What is being asked | From the line that includes "Bi 0.321 6.683 44.713" down to the final line of the data below, copy every line exactly and leave the rest out.

.....

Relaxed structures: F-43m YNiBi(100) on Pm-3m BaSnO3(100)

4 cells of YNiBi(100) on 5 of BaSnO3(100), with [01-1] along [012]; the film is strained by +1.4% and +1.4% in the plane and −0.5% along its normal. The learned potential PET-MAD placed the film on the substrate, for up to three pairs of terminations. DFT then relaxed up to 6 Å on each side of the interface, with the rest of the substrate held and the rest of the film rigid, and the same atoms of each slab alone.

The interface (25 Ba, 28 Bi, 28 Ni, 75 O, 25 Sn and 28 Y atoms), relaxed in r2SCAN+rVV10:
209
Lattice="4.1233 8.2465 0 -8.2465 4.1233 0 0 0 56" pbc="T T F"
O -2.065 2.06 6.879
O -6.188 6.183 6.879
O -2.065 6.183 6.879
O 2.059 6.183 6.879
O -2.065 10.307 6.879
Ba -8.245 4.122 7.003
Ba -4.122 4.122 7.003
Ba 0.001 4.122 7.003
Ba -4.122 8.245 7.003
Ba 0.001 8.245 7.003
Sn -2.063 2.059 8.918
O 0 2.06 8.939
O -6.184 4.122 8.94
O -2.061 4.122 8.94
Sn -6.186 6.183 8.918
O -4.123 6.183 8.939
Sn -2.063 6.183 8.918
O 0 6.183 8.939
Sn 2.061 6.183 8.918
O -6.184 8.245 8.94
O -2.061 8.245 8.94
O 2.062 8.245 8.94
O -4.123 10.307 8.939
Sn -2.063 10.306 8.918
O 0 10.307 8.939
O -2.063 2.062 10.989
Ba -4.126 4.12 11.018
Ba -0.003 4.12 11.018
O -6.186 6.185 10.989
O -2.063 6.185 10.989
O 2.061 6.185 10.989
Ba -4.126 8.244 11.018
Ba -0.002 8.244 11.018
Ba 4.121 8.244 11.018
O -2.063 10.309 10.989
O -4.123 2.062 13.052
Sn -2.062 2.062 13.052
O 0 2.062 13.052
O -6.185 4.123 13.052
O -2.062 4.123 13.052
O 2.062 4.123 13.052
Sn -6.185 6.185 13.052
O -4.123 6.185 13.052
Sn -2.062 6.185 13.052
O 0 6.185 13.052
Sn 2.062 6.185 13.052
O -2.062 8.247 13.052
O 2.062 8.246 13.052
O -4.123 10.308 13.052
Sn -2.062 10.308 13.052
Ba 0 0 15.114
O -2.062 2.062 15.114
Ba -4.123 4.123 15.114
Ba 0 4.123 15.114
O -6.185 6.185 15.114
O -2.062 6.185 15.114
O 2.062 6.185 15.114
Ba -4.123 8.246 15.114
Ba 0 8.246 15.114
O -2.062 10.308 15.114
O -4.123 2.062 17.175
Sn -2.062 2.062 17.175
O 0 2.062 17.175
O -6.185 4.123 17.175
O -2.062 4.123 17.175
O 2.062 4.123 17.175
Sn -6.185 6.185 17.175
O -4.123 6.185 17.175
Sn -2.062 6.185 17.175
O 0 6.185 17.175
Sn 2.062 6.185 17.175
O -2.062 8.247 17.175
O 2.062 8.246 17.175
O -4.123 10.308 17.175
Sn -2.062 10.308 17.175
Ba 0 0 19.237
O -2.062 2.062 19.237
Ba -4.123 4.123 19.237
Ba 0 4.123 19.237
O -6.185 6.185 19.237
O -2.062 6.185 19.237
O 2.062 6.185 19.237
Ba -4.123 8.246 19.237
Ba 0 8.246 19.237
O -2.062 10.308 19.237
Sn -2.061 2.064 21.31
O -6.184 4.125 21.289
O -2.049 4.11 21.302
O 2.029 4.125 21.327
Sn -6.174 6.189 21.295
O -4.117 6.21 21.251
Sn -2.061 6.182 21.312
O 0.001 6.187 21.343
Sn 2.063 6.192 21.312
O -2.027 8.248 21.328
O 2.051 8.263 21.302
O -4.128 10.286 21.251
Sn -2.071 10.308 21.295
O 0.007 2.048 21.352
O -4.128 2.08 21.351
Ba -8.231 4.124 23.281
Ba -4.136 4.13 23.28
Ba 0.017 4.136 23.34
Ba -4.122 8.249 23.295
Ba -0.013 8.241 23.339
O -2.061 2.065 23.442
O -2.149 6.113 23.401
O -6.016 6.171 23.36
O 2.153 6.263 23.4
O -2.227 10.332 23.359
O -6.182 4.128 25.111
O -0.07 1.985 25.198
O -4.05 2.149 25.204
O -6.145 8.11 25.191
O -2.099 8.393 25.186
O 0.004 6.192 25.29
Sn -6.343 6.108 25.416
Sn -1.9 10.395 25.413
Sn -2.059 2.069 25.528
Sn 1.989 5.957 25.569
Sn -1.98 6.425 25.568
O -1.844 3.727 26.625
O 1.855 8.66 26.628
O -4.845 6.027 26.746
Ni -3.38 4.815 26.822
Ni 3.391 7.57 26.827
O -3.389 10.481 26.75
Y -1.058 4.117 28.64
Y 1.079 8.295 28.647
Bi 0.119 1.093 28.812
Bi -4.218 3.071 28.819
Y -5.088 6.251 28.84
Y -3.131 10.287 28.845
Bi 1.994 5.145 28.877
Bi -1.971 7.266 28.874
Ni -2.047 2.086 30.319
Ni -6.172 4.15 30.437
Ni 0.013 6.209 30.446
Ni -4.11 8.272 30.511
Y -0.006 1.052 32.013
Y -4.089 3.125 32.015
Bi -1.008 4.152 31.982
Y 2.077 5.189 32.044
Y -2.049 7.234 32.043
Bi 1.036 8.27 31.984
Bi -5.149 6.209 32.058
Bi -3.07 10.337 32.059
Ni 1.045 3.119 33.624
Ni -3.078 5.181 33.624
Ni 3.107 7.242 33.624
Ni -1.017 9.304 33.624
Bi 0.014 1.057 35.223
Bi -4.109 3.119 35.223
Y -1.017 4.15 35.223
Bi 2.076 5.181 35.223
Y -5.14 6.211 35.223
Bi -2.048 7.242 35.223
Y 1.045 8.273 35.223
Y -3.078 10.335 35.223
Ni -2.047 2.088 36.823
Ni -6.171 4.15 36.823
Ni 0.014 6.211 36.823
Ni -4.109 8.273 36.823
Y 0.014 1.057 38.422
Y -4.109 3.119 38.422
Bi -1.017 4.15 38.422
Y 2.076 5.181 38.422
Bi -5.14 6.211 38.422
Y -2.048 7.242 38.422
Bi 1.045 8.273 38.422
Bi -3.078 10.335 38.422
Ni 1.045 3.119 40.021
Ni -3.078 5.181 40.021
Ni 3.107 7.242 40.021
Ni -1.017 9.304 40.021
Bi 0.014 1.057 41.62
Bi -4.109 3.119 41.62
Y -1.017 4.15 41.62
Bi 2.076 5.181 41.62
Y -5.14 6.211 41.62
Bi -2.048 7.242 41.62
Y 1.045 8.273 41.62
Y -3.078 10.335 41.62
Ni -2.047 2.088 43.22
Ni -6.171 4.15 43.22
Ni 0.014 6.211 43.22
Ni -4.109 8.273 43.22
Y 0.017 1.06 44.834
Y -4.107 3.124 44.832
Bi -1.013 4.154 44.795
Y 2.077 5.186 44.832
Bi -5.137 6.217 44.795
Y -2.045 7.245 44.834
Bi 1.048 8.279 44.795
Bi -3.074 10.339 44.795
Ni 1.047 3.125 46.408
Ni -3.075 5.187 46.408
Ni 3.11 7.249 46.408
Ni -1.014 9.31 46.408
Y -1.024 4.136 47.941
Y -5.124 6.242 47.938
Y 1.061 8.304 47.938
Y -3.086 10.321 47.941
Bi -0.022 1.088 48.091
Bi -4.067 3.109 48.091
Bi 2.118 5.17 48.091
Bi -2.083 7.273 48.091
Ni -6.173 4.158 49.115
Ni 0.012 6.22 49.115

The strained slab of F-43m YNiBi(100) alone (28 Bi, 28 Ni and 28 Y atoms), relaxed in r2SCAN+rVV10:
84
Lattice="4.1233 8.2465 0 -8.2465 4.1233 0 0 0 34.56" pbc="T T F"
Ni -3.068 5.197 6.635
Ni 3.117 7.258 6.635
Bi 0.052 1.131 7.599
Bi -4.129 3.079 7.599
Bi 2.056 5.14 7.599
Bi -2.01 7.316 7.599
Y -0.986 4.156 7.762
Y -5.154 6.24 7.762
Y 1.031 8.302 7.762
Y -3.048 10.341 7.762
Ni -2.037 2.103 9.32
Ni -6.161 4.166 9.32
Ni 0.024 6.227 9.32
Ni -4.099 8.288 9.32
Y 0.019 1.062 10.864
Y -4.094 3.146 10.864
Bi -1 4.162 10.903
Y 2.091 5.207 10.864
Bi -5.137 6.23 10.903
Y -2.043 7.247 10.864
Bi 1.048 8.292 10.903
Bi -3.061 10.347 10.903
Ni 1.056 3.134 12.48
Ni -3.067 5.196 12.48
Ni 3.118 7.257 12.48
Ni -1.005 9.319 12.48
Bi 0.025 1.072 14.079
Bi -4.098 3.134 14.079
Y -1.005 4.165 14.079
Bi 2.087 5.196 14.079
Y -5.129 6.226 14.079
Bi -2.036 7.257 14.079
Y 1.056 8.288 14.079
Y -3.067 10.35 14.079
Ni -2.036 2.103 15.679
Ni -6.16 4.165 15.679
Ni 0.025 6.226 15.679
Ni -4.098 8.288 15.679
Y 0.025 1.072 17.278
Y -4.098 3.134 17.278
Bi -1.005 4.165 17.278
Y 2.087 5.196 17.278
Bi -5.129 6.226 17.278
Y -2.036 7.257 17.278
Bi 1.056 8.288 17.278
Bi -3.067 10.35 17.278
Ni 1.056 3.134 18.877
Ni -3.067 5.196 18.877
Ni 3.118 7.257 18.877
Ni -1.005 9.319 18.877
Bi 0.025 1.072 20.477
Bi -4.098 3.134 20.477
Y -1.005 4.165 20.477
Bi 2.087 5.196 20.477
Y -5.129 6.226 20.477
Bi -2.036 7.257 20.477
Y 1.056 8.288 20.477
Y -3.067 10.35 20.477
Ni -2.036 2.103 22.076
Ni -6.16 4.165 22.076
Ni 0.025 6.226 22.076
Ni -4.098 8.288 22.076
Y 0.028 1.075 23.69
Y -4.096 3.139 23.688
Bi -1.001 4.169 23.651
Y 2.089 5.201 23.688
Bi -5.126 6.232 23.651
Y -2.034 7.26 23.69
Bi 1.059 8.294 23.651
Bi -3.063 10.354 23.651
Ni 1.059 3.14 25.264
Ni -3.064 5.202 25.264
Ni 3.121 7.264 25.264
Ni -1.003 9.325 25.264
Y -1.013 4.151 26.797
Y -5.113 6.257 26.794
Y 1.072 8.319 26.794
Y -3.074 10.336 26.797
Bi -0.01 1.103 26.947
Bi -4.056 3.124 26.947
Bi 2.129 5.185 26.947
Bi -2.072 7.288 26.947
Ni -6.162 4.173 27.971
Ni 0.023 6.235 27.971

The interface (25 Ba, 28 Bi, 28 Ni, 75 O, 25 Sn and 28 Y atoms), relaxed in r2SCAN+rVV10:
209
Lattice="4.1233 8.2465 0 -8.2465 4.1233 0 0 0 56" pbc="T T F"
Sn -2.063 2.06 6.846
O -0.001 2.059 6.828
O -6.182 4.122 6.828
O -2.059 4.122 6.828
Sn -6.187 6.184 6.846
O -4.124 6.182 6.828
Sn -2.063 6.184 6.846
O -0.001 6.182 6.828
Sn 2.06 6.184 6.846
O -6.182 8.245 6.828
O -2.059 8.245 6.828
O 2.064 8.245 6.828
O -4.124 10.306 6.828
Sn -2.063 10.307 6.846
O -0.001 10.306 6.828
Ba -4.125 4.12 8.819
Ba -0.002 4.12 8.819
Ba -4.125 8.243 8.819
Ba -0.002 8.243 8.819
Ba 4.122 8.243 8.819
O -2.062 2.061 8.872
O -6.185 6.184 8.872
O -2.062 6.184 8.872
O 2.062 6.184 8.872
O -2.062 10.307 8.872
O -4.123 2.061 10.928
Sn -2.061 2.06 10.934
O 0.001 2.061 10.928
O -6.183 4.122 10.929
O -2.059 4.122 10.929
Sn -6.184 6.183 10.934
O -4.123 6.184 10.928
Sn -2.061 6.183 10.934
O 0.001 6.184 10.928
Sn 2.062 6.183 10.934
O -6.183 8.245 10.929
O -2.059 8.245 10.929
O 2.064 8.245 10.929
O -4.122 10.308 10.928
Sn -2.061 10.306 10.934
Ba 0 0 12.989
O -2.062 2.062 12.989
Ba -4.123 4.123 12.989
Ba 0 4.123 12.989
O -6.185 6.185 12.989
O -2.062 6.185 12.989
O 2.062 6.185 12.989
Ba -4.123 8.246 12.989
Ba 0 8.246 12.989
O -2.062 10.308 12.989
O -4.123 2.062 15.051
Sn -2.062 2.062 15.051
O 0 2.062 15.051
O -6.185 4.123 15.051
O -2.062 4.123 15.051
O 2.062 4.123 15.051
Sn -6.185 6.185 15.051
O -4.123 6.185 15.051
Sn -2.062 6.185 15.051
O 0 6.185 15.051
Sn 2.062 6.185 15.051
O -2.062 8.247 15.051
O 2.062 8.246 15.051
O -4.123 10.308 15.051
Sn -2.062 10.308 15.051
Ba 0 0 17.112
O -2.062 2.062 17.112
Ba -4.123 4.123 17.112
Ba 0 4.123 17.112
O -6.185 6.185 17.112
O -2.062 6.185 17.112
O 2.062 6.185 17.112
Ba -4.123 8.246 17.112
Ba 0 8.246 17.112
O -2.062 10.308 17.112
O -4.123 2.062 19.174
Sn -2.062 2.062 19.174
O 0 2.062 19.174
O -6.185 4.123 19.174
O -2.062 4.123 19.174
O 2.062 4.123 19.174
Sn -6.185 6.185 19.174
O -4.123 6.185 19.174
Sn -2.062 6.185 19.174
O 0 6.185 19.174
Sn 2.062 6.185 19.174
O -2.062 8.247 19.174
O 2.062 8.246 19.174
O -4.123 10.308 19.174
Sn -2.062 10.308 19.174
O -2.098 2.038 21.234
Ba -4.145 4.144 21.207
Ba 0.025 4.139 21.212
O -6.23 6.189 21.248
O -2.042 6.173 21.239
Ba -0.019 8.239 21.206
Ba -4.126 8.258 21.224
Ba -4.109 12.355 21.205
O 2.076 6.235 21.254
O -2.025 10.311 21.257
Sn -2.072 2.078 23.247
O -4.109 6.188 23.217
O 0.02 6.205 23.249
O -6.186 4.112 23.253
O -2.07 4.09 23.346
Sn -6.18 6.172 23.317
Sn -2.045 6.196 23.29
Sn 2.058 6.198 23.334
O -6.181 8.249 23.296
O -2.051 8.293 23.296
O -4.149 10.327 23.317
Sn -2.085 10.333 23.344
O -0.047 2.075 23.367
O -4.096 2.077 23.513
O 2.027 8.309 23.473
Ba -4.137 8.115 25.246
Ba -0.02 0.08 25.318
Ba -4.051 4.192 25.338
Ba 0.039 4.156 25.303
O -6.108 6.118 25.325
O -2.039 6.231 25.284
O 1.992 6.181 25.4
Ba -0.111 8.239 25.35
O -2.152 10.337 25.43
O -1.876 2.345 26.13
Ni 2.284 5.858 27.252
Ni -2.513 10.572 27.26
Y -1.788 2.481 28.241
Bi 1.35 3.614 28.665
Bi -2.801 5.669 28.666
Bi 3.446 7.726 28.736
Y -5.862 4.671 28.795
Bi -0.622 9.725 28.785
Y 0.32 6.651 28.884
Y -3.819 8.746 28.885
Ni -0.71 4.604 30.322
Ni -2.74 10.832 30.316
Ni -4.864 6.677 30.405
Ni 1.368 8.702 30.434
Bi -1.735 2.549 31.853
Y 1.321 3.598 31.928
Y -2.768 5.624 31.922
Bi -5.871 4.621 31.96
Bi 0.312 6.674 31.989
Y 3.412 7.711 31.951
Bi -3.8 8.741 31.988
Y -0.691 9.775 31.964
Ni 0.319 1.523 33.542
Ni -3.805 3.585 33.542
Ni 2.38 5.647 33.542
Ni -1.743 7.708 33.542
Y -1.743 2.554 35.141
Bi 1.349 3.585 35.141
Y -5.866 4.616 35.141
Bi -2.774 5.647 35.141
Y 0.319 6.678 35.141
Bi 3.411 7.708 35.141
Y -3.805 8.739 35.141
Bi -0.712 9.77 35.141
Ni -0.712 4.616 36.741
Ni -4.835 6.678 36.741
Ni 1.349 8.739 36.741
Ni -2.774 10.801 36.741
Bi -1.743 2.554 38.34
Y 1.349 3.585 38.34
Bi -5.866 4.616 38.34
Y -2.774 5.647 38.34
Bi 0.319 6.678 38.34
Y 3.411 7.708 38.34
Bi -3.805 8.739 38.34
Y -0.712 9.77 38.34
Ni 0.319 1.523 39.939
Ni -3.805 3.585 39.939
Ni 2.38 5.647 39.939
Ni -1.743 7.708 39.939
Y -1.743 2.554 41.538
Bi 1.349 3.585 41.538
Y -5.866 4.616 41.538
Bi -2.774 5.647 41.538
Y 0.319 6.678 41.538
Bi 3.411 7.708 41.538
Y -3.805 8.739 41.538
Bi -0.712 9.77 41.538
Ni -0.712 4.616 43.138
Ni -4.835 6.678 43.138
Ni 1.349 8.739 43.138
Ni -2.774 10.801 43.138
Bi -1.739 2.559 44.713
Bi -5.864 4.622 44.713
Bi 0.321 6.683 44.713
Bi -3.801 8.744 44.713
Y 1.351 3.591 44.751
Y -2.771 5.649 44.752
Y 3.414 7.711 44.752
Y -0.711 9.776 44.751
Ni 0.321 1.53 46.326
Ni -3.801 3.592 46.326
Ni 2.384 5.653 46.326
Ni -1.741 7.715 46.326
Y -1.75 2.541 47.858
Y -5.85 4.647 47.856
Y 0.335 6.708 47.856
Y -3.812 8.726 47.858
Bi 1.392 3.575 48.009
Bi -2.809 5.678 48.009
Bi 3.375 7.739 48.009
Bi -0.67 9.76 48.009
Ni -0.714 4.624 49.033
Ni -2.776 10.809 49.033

.....

Answer box |
Bi 0.321 6.683 44.713
Bi -3.801 8.744 44.713
Y 1.351 3.591 44.751
Y -2.771 5.649 44.752
Y 3.414 7.711 44.752
Y -0.711 9.776 44.751
Ni 0.321 1.53 46.326
Ni -3.801 3.592 46.326
Ni 2.384 5.653 46.326
Ni -1.741 7.715 46.326
Y -1.75 2.541 47.858
Y -5.85 4.647 47.856
Y 0.335 6.708 47.856
Y -3.812 8.726 47.858
Bi 1.392 3.575 48.009
Bi -2.809 5.678 48.009
Bi 3.375 7.739 48.009
Bi -0.67 9.76 48.009
Ni -0.714 4.624 49.033
Ni -2.776 10.809 49.033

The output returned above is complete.